→ EXERCISE DETAILS
Give back the line below containing "O 0.725 0.412 0.541" and every later line, exactly.

Stored data
# Simulated properties of Sr3Sn2Mo7O28, polymorph F1 (part 2 of 4)

The nominal charges in Sr3Sn2Mo7O28 are Sr +2, Sn +4, Mo +6 and O -2. A structure search gave the polymorphs and their orderings their names. “The learned potential” is the interatomic potential of that search. PET-MAD and PET-OMat are open learned potentials, and are named wherever they're used. Our DFT code, like VASP, is a plane-wave DFT code. These logs supplement a report on the compound, whose other calculations supply the inputs that aren't derived here.

F1-1, one ordering of polymorph F1, as relaxed in r²SCAN+rVV10 with no U, in fractional coordinates:
P1; a 7.419, b 7.441, c 10.093, α 110.0, β 90.1, γ 100.1
Sr 0.114 0.664 0.844
Sr 0.350 0.574 0.165
Sr 0.844 0.944 0.162
Sn 0.563 0.102 0.786
Sn 0.680 0.315 0.504
Mo 0.209 0.800 0.503
Mo 0.170 0.302 0.518
Mo 0.572 0.616 0.804
Mo 0.786 0.401 0.150
Mo 0.326 0.056 0.219
Mo 0.716 0.816 0.501
Mo 0.067 0.103 0.807
O 0.514 0.935 0.190
O 0.554 0.646 0.380
O 0.725 0.028 0.444
O 0.705 0.607 0.152
O 0.416 0.235 0.424
O 0.319 0.485 0.657
O 0.994 0.035 0.948
O 0.140 0.106 0.586
O 0.420 0.548 0.919
O 0.689 0.215 0.987
O 0.444 0.908 0.591
O 0.246 0.862 0.350
O 0.612 0.325 0.708
O 0.499 0.846 0.832
O 0.381 0.238 0.148
O 0.105 0.160 0.326
O 0.211 0.553 0.432
O 0.019 0.450 0.138
O 0.922 0.743 0.434
O 0.792 0.996 0.700
O 0.783 0.685 0.902
O 0.673 0.606 0.609
O 0.017 0.334 0.841
O 0.160 0.862 0.099
O 0.958 0.388 0.567
O 0.753 0.311 0.298
O 0.099 0.834 0.677
O 0.314 0.160 0.848
Sr has 7 or 8 O at 2.42–2.93 Å (uncounted ones from 2.94); Sn has 6 O at 2.02–2.14 Å; Mo has 4 or 5 O at 1.71–2.19 Å (uncounted ones from 2.25).
By those neighbours, the Sr polyhedra share corners, edges and faces with one another and form chains; the Sn polyhedra share corners with one another and form isolated groups; the Mo polyhedra share corners and edges with one another and form isolated groups. All the bonds between cations and anions together form a three-dimensional network.

F1-2, an ordering of polymorph F1, as relaxed in r²SCAN+rVV10 with no U, in fractional coordinates:
P1; a 7.394, b 7.473, c 9.833, α 71.5, β 83.0, γ 81.8
Sr 0.103 0.159 0.164
Sr 0.304 0.629 0.874
Sr 0.850 0.131 0.857
Sn 0.561 0.667 0.212
Sn 0.687 0.719 0.492
Mo 0.181 0.714 0.516
Mo 0.157 0.228 0.476
Mo 0.565 0.176 0.194
Mo 0.781 0.691 0.822
Mo 0.329 0.203 0.783
Mo 0.669 0.207 0.507
Mo 0.064 0.688 0.194
O 0.529 0.278 0.813
O 0.594 0.707 0.698
O 0.725 0.412 0.541
O 0.853 0.456 0.860
O 0.423 0.224 0.564
O 0.315 0.172 0.338
O 0.015 0.897 0.057
O 0.134 0.481 0.410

→ SOLUTION TO THE PROBLEM
O 0.725 0.412 0.541
O 0.853 0.456 0.860
O 0.423 0.224 0.564
O 0.315 0.172 0.338
O 0.015 0.897 0.057
O 0.134 0.481 0.410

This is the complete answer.